### Exercise details
Set down exactly the lines in the records below that run from the line with "DFT-LDA predicts that" to the line with "r2SCAN meta-GGA gives ZrRu3C", inclusive, and nothing more.

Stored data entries
================================

r2SCAN meta-GGA gives MgZnS2 (space group Cm, monoclinic) a mass per unit volume of 3.027 g cm⁻³, an average nearest-neighbour interatomic distance of 2.365 Å, a cell parameter a of 12.96 Å, a length of lattice vector b of 3.900 Å, a c of 6.781 Å and a conventional unit cell angle β of 99.90 deg.
PET-OMat-S (machine-learned potential) predicts that Sr2MnZnO2Te2 (space group Cm, monoclinic) has an elastic Debye temperature θD of 241.1 K.
HSE12s gives ScNi4In (space group Cmmm, orthorhombic) a computed electronic band gap of 0.00 eV.
PBEsol+SOC predicts that PbCr2I6 (space group C2/m, monoclinic) has a maximum local spin moment of 3.682 μB and a largest magnitude of the atomic orbital moment μL of 0.064 μB.
HISS gives La4RuIrAg2 (space group Pm, monoclinic) a computed electronic band gap of 0.00 eV.
r2SCAN meta-GGA gives CaIn2PbBr6 (space group R3, rhombohedral) (uniaxial [0001] strain of -3%) a computed direct band gap of 3.287 eV.
HSE06 hybrid DFT predicts that MgY3O (space group Pm-3m, cubic) has a B0 of 74 GPa.
r2SCAN+rVV10 predicts that Ti3Te2 (space group I4/mmm, tetragonal) has an electronic DOS in a window of about ±0.2 eV centered on the Fermi energy of 0.737 states/eV per atom.
PET-OMAD-S+D3(BJ) (machine-learned potential) gives Rb2TeS2 (space group Cmc2_1, orthorhombic) (+2% (001) biaxial strain) a volume of 29.1 Å^3/atom.
DFT (PBEsol) predicts that Ag2ZnPbTe4 (space group I-42m, tetragonal) has a heat of formation of -0.10 eV atom⁻¹.
vdW-DF-cx predicts that Ir3Ga (space group P4/mmm, tetragonal) has an electronic DOS in a window of about ±0.2 eV centered on the Fermi energy of 0.871 states/eV per atom and a mean Fermi velocity ⟨vF⟩ of 4.305 10⁵ m/s.
MS1 gives Nb6MoSn (space group Pm-3) a volume of 17.9 Å^3/atom.
rev-vdW-DF2 predicts that NbRuSi (space group P-6m2) has a volume of 15.0 Å^3/atom.
DFT (PBEsol) gives RbAgZnSe2 (space group Cmme, orthorhombic) an average electronic part of the relative permittivity of 5.796 and a zero-frequency electronic refractive index (directional average) of 2.408.
TM predicts that AlBAs2 (space group P-4m2, tetragonal) has a volume of 17.9 Å^3/atom.
r2SCAN meta-GGA gives NbPdS2 (space group P-6m2, hexagonal) an electronic DOS in a window of about ±0.2 eV centered on the Fermi energy of 0.533 states/eV per atom, a mean Fermi velocity ⟨vF⟩ of 3.444 10⁵ m/s, a free-carrier plasma energy averaged over all directions of 3.233 eV, a ħω_p,ab of 3.425 eV, a bare c-axis plasma frequency ωp,c of 2.809 eV and a mean ρ0 × λ over crystal directions of 18.39 10⁻¹⁶ Ω m².
HSE06 hybrid DFT predicts that HfSi2O6 (space group Cm, monoclinic) (using the HfTi2O6 cell parameters) has a computed direct band gap of 3.992 eV.
DFT (PBEsol) predicts that Nb3Te (space group Pm-3n, cubic) (remark: without LO-TO splitting) has a highest-frequency Γ mode without LO–TO splitting of 273 cm⁻¹.
DFT-LDA predicts that Ga6Se5S (space group Cm, monoclinic) has a hole effective mass (harmonic mean over directions) of 0.199 m_0 and a mixing energy relative to GaS and GaSe in the R-3m structure of 2.028 meV per atom.
DFT (PBEsol) gives MgYZnGa (space group F-43m) a B0 of 65 GPa.
HSE06 hybrid DFT predicts that NbTa2C2 (space group R-3m, rhombohedral) has a volume of 12.7 Å^3/atom.
rVV10 gives InGa7Se6S2 (space group P3m1) (-1% uniaxial strain along [11-20]) a volume of 25.3 Å^3/atom.
r2SCAN meta-GGA gives ZrRu3C (space group Pm-3m, cubic) a volume of 13.5 Å^3/atom.
HSE06 hybrid DFT gives Sn2GePb5 (space group Cmm2, orthorhombic) (+3% (001) biaxial strain) a computed electronic band gap of 0.00 eV.
PET-MAD-S 1.6+D3(BJ) (machine-learned potential) predicts that 3R-MoS2 (space group R3m, rhombohedral) (uniaxial [1-100] strain of +2%) has a lowest ω_opt(Γ) (< 0 if imaginary) of 259.5 cm⁻¹.
PET-OMat-S (machine-learned potential) gives Mn4GaAl (space group Cmmm, orthorhombic) a volume of 11.6 Å^3/atom.
MACE-MPA-0 (machine-learned potential) predicts that Pd2NiSn (space group P4/mmm, tetragonal) has an elastic tensor component C44 of 71.76 GPa, a Hill-averaged Poisson ratio of 0.316, a polycrystalline P-wave velocity of 4.619 km/s, a polycrystalline transverse sound velocity of 2.394 km/s and an elastic Debye temperature θD of 320.5 K.
PBEsol+DMFT gives Mn7Al2 (space group P-3m1, trigonal) a maximum long-time d-shell magnetic moment in the paramagnetic phase of 2.067 μB and a largest instantaneous d-electron local moment of 2.663 μB.
r2SCAN meta-GGA gives Rb2SBr4I2 (space group C2/m) a heat of formation of -0.98 eV atom⁻¹.
r2SCAN meta-GGA gives Cd3ZnSTe3 (space group P3m1, trigonal) (remark: without LO-TO splitting) a highest-frequency Γ mode without LO–TO splitting of 270 cm⁻¹.
HSE06 hybrid DFT predicts that Fe5W3 (space group R32, rhombohedral) has a B0 of 187 GPa.
r2SCAN meta-GGA predicts that K4IBrCl2F4 (space group Amm2, orthorhombic) (-3% (001) biaxial strain) has a strain energy of 4.260 meV per atom and an avg. in-plane stress (+ = tension) of -0.913 GPa.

| formula | space group | system | functional | remark | result |
|---|---|---|---|---|---|
| GeS | - | two-dimensional (2D) nanosheet, in-plane strain: +1.5%, biaxial | DFT-PBE | - | E_strained − E_unstrained 1.939 meV per atom; average in-plane stress (tensile positive) 0.646 N/m |
| AlB3N4 | Pm, #6 | [100]–[010] shear strain: +1.8% | GFN1-xTB (tight binding) | - | E_strained − E_unstrained 1.431 meV per atom; shear stress 3.157 GPa |
| Zr2CrB2 | P4/mbm, #127 | under biaxial strain of +2% in the (001) plane | PET-OMat-S (machine-learned potential) | not the ground state | E_strained − E_unstrained 10.47 meV per atom; mean in-plane stress (negative in compression) 6.152 GPa |
| InGa2As2Sb | P3m1 | +1.2% uniaxial strain along [1-100] | MACE-MPA-0 (machine-learned potential) | - | E_strained − E_unstrained 0.633 meV per atom; axial stress under uniaxial loading (tensile positive) 0.613 GPa |
| TiPBr | - | two-dimensional (2D) nanosheet, +1.5% in-plane uniaxial strain perpendicular to the shortest lattice vector | DFT-PBEsol | - | E_strained − E_unstrained 2.775 meV per atom; uniaxial stress as force per unit width (positive for tension) 2.076 N/m |
| MoSeTe | R3m, #160 | under biaxial strain of -1% in the (0001) plane | DFT (LDA) | - | E_strained − E_unstrained 2.747 meV per atom; mean in-plane stress (negative in compression) -1.957 GPa |
| BaSrAu10 | P6/mmm | +1.6% uniaxial strain along [0001] | WC | doubtful: it includes the strain energy of another functional's geometry | E_strained − E_unstrained 1.789 meV per atom |
| MgSnN2 | P3m1, #156 | (0001)-plane biaxial strain: -3%, cell clamped out of plane | WC | - | E_strained − E_unstrained 25.28 meV per atom; mean in-plane stress (negative in compression) -10.05 GPa |
| TiCo2Al | P4/mmm, #123 | uniaxially strained by -4.5% along [001] | SevenNet-0 (machine-learned potential) | - | E_strained − E_unstrained 5.641 meV per atom; axial stress under uniaxial loading (tensile positive) -3.280 GPa |
| SnSi3 | P-3m1, #164 | (10-10)-plane biaxial strain: -1.5%, cell clamped out of plane | PET-OMat-S (machine-learned potential) | - | E_strained − E_unstrained 6.062 meV per atom; mean in-plane stress (negative in compression) -2.747 GPa |
| Pb2TeS | R-3m, #166 | uniaxially strained by +2% along [11-20] | MACE-MPA-0 (machine-learned potential) | - | E_strained − E_unstrained 1.697 meV per atom; axial stress under uniaxial loading (tensile positive) 0.877 GPa |
| Ge2SiN4 | P2_1/m, #11 | under biaxial strain of -1.5% in the (001) plane | SevenNet-l3i5 (machine-learned potential) | - | E_strained − E_unstrained 5.830 meV per atom; mean in-plane stress (negative in compression) -5.226 GPa |
| Ge2Si | Pmn2_1, #31 | uniaxially strained by -1.5% along [001] | Tersoff (force field) | - | E_strained − E_unstrained 1.700 meV per atom; axial stress under uniaxial loading (tensile positive) -1.658 GPa |
| GeSi3O8 | C2/m, #12 | (001)-plane biaxial strain: -2.4%, cell clamped out of plane | SevenNet-0 (machine-learned potential) | - | E_strained − E_unstrained 21.38 meV per atom; mean in-plane stress (negative in compression) -17.19 GPa |
| AgCu2Al3 | Fmm2, #42 | under biaxial strain of +1.6% in the (001) plane | EAM (force field) | - | E_strained − E_unstrained 2.140 meV per atom; mean in-plane stress (negative in compression) 1.306 GPa |
| CV2 | P-3m1, #164 | under biaxial strain of +2.25% in the (0001) plane | MACE-MPA-0 (machine-learned potential) | - | E_strained − E_unstrained 12.58 meV per atom; mean in-plane stress (negative in compression) 8.020 GPa |
| KZn2BO3Cl2 | R32 | +1.6% biaxial strain in the (0001) plane | DFT-PBEsol | - | E_strained − E_unstrained 3.194 meV per atom |
| ZrSiO4 | I41/amd | +1.5% biaxial strain in the (001) plane | rigid-ion Morse (force field) | - | E_strained − E_unstrained 8.162 meV per atom; mean in-plane stress (negative in compression) 7.745 GPa |
| CoPd | R-3m, #166 | (10-10)-plane biaxial strain: +1.5%, cell clamped out of plane | MACE-MPA-0 (machine-learned potential) | - | E_strained − E_unstrained 7.559 meV per atom; mean in-plane stress (negative in compression) 5.746 GPa |
| Al2TaNbO8 | Cm, #8 | under biaxial strain of -1.5% in the (001) plane | MACE-MPA-0+D3(BJ) (machine-learned potential) | - | E_strained − E_unstrained 5.891 meV per atom; mean in-plane stress (negative in compression) -5.338 GPa |
| InGa3O6 | Cm | +1.5% biaxial strain in the (010) plane | GFN1-xTB (tight binding) | - | E_strained − E_unstrained 3.666 meV per atom; mean in-plane stress (negative in compression) 3.238 GPa |
| Ba2ZrTiO6 | P4mm, #99 | under biaxial strain of -3.6% in the (001) plane | rigid-ion Morse (force field) | doubtful | E_strained − E_unstrained 42.59 meV per atom; mean in-plane stress (negative in compression) -14.78 GPa |
| GeSSe | - | sheet, +0.8% biaxial strain in its plane | PET-OMat-S (machine-learned potential) | - | E_strained − E_unstrained 1.274 meV per atom; average in-plane stress (tensile positive) 0.701 N/m |
| GeSiO4 | Cmmm, #65 | under biaxial strain of +0.75% in the (001) plane | DFT-PBE | - | E_strained − E_unstrained 1.099 meV per atom; mean in-plane stress (negative in compression) 2.856 GPa |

================================

### Task solution
DFT-LDA predicts that Ga6Se5S (space group Cm, monoclinic) has a hole effective mass (harmonic mean over directions) of 0.199 m_0 and a mixing energy relative to GaS and GaSe in the R-3m structure of 2.028 meV per atom.
DFT (PBEsol) gives MgYZnGa (space group F-43m) a B0 of 65 GPa.
HSE06 hybrid DFT predicts that NbTa2C2 (space group R-3m, rhombohedral) has a volume of 12.7 Å^3/atom.
rVV10 gives InGa7Se6S2 (space group P3m1) (-1% uniaxial strain along [11-20]) a volume of 25.3 Å^3/atom.
r2SCAN meta-GGA gives ZrRu3C (space group Pm-3m, cubic) a volume of 13.5 Å^3/atom.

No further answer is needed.